# YOUR TASK:
Only a number is wanted here: the count of lines in the entries below that contain the word "held".

# Stored items from a collection:
* * * * * * * * *
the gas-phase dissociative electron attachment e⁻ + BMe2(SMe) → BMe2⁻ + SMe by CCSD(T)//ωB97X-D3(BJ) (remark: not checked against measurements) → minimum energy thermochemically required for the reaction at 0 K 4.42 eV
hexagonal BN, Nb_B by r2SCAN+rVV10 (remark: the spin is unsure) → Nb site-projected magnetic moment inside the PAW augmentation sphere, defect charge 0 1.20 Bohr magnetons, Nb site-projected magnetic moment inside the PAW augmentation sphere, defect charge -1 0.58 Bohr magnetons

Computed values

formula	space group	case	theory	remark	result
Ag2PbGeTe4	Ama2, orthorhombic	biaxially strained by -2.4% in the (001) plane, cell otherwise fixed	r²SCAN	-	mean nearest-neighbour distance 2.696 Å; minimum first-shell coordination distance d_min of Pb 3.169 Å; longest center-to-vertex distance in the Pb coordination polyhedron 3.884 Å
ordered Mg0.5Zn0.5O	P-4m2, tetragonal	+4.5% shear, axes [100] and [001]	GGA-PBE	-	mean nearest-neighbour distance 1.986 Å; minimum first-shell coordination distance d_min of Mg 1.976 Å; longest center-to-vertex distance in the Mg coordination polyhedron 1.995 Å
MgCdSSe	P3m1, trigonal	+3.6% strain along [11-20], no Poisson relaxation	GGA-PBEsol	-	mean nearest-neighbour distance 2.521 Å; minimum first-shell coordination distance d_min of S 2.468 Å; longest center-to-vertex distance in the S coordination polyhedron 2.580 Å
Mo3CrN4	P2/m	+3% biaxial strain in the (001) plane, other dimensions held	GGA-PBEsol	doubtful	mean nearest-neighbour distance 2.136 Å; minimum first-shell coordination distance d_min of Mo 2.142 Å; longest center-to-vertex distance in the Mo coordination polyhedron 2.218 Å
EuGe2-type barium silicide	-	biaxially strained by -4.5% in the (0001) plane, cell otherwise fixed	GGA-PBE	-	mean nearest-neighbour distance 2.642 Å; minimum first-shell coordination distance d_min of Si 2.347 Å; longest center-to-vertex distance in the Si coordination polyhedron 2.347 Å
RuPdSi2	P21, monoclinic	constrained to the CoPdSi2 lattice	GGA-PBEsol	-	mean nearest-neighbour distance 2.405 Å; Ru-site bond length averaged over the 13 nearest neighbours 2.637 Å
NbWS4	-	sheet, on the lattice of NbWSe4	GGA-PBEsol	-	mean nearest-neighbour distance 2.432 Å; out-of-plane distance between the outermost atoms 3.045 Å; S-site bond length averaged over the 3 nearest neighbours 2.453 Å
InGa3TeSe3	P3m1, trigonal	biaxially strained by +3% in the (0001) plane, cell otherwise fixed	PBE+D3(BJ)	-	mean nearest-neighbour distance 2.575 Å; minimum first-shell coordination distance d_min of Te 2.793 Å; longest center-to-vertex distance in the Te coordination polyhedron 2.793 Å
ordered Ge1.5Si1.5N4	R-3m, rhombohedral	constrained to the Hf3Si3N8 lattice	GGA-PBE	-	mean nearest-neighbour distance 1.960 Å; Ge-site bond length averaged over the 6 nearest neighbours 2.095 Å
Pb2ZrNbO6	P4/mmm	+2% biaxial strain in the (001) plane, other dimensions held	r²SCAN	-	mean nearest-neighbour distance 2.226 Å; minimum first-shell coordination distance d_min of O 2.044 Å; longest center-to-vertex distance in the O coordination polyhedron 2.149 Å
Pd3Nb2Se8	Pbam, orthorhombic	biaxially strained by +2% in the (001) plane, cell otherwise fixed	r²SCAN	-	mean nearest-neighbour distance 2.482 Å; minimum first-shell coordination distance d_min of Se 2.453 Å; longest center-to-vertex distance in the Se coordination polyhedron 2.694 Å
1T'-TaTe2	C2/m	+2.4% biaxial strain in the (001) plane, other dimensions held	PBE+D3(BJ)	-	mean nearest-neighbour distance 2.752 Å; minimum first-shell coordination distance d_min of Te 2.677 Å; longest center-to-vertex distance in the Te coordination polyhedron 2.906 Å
* * * * * * * * *
# ANSWER SECTION:
3